- _What is expected_: I need every line that includes the word "most" copied from the material.
Supplied data START
Simulation summary

Ba2Pd6SbP (R-3m) | r2SCAN (remark: metallic, and in good metals electrons carry most of the heat) | bulk modulus divided by modulus of rigidity 3.38 | longitudinal wave speed c_L 3.95 km/s | shear sound velocity 1.82 km/s | mean sound velocity v_m 2.05 km/s | θ_D 217 K | minimum lattice thermal conductivity κ_min 0.53 W/m·K
ZnMn3(P2O7)2 (P21/c, No. 14) | r2SCAN+U | bulk modulus divided by modulus of rigidity 2.21 | longitudinal wave speed c_L 6.16 km/s | shear sound velocity 3.27 km/s | mean sound velocity v_m 3.65 km/s | θ_D 485 K | minimum lattice thermal conductivity κ_min 1.4 W/m·K
inverse spinel copper(II) ferrite (Imma, No. 74) | r2SCAN+U | bulk modulus divided by modulus of rigidity 2.74 | longitudinal wave speed c_L 7.08 km/s | shear sound velocity 3.51 km/s | mean sound velocity v_m 3.94 km/s | θ_D 534 K | minimum lattice thermal conductivity κ_min 1.6 W/m·K
Ag6TaVS8 (P-4m2, No. 115) | r2SCAN+rVV10 | bulk modulus divided by modulus of rigidity 2.70 | longitudinal wave speed c_L 2.99 km/s | shear sound velocity 1.49 km/s | mean sound velocity v_m 1.67 km/s | θ_D 166 K | minimum lattice thermal conductivity κ_min 0.37 W/m·K
RhGaGe (Ima2, No. 46) | r2SCAN (remark: metallic, and in good metals electrons carry most of the heat) | bulk modulus divided by modulus of rigidity 2.65 | longitudinal wave speed c_L 5.03 km/s | shear sound velocity 2.52 km/s | mean sound velocity v_m 2.82 km/s | θ_D 336 K | minimum lattice thermal conductivity κ_min 0.90 W/m·K
Nd2SiO5 (neodymium oxyorthosilicate) (P21/c, No. 14) | r2SCAN | bulk modulus divided by modulus of rigidity 2.14 | longitudinal wave speed c_L 5.58 km/s | shear sound velocity 2.99 km/s | mean sound velocity v_m 3.34 km/s | θ_D 414 K | minimum lattice thermal conductivity κ_min 1.1 W/m·K
Sr2Rh4Ga3Sn (P-4m2) | r2SCAN (remark: metallic, and in good metals electrons carry most of the heat) | bulk modulus divided by modulus of rigidity 3.25 | longitudinal wave speed c_L 4.33 km/s | shear sound velocity 2.02 km/s | mean sound velocity v_m 2.28 km/s | θ_D 251 K | minimum lattice thermal conductivity κ_min 0.64 W/m·K
Ho(OH)2Cl (P21/m, No. 11) | r2SCAN+rVV10 | bulk modulus divided by modulus of rigidity 1.91 | longitudinal wave speed c_L 4.29 km/s | shear sound velocity 2.38 km/s | mean sound velocity v_m 2.65 km/s | θ_D 351 K | minimum lattice thermal conductivity κ_min 0.99 W/m·K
Supplied data END
- _Output_:
Ba2Pd6SbP (R-3m) | r2SCAN (remark: metallic, and in good metals electrons carry most of the heat) | bulk modulus divided by modulus of rigidity 3.38 | longitudinal wave speed c_L 3.95 km/s | shear sound velocity 1.82 km/s | mean sound velocity v_m 2.05 km/s | θ_D 217 K | minimum lattice thermal conductivity κ_min 0.53 W/m·K
RhGaGe (Ima2, No. 46) | r2SCAN (remark: metallic, and in good metals electrons carry most of the heat) | bulk modulus divided by modulus of rigidity 2.65 | longitudinal wave speed c_L 5.03 km/s | shear sound velocity 2.52 km/s | mean sound velocity v_m 2.82 km/s | θ_D 336 K | minimum lattice thermal conductivity κ_min 0.90 W/m·K
Sr2Rh4Ga3Sn (P-4m2) | r2SCAN (remark: metallic, and in good metals electrons carry most of the heat) | bulk modulus divided by modulus of rigidity 3.25 | longitudinal wave speed c_L 4.33 km/s | shear sound velocity 2.02 km/s | mean sound velocity v_m 2.28 km/s | θ_D 251 K | minimum lattice thermal conductivity κ_min 0.64 W/m·K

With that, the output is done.